Exercise objective. Show every line of the data below that includes the word "remark".

*** Dataset records ***

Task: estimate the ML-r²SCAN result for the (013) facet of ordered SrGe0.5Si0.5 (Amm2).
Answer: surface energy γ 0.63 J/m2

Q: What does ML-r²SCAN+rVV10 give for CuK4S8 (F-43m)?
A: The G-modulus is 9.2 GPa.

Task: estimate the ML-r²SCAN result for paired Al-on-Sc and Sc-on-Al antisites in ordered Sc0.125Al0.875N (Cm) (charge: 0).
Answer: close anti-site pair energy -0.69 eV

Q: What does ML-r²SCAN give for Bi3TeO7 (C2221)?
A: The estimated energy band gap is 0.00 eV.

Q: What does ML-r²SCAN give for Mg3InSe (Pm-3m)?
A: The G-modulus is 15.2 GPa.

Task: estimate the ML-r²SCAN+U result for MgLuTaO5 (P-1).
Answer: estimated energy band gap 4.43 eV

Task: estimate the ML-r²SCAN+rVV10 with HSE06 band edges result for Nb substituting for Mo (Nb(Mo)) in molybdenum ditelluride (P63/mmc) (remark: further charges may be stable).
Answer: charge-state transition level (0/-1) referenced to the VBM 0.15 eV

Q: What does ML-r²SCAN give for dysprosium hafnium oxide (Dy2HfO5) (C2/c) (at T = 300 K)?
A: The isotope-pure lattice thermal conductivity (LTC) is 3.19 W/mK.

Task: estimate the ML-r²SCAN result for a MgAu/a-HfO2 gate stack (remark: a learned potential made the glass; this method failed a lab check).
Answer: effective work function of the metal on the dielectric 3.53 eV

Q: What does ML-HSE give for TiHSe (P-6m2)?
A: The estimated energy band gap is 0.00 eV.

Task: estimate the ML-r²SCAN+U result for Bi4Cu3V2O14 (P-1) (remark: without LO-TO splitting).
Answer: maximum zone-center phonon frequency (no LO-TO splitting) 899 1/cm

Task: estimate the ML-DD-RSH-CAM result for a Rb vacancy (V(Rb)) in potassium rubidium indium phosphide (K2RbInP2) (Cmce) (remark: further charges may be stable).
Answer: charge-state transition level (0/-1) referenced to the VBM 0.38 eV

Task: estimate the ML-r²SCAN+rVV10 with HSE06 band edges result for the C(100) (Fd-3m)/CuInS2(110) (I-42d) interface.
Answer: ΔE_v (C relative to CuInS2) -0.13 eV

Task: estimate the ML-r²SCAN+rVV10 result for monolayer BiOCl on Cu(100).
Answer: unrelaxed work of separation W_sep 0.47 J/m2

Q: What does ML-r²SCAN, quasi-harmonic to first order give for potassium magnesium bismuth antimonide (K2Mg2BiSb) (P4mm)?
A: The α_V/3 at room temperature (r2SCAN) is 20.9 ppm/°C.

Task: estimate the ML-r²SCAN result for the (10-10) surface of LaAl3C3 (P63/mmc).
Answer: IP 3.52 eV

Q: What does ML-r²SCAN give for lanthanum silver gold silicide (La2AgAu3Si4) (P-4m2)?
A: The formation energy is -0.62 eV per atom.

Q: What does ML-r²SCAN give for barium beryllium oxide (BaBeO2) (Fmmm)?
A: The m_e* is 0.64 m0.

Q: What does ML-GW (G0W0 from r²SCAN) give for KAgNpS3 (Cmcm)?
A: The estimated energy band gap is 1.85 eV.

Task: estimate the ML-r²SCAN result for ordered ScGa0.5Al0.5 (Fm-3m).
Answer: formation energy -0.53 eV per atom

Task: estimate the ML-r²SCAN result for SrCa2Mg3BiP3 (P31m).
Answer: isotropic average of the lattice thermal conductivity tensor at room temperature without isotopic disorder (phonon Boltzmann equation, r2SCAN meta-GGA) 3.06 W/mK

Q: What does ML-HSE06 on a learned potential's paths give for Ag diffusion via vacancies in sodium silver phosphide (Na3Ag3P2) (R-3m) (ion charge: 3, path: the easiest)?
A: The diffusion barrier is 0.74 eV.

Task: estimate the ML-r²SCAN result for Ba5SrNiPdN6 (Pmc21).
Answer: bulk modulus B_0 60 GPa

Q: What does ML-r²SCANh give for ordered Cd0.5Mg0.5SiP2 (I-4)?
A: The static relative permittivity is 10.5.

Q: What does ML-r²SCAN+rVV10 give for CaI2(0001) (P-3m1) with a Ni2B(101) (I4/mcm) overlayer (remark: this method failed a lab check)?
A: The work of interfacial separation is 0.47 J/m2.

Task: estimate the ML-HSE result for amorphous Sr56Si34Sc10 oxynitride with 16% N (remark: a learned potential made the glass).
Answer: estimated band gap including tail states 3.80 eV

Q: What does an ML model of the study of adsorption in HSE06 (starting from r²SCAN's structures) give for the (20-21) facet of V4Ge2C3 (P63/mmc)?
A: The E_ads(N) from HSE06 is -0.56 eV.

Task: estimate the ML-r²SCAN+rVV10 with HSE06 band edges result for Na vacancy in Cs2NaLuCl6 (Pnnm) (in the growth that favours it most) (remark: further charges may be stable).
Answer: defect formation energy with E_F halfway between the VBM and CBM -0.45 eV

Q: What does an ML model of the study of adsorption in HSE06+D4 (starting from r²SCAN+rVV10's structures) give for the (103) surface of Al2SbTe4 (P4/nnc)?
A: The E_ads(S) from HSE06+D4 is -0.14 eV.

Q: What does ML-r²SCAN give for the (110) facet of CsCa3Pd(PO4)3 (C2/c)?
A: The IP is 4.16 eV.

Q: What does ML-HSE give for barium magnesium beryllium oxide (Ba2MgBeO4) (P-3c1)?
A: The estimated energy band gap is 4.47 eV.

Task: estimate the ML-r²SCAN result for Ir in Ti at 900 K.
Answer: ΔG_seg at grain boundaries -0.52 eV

*** End of Dataset records ***

Task solution.
Task: estimate the ML-r²SCAN+rVV10 with HSE06 band edges result for Nb substituting for Mo (Nb(Mo)) in molybdenum ditelluride (P63/mmc) (remark: further charges may be stable).
Task: estimate the ML-r²SCAN result for a MgAu/a-HfO2 gate stack (remark: a learned potential made the glass; this method failed a lab check).
Task: estimate the ML-r²SCAN+U result for Bi4Cu3V2O14 (P-1) (remark: without LO-TO splitting).
Task: estimate the ML-DD-RSH-CAM result for a Rb vacancy (V(Rb)) in potassium rubidium indium phosphide (K2RbInP2) (Cmce) (remark: further charges may be stable).
Q: What does ML-r²SCAN+rVV10 give for CaI2(0001) (P-3m1) with a Ni2B(101) (I4/mcm) overlayer (remark: this method failed a lab check)?
Task: estimate the ML-HSE result for amorphous Sr56Si34Sc10 oxynitride with 16% N (remark: a learned potential made the glass).
Task: estimate the ML-r²SCAN+rVV10 with HSE06 band edges result for Na vacancy in Cs2NaLuCl6 (Pnnm) (in the growth that favours it most) (remark: further charges may be stable).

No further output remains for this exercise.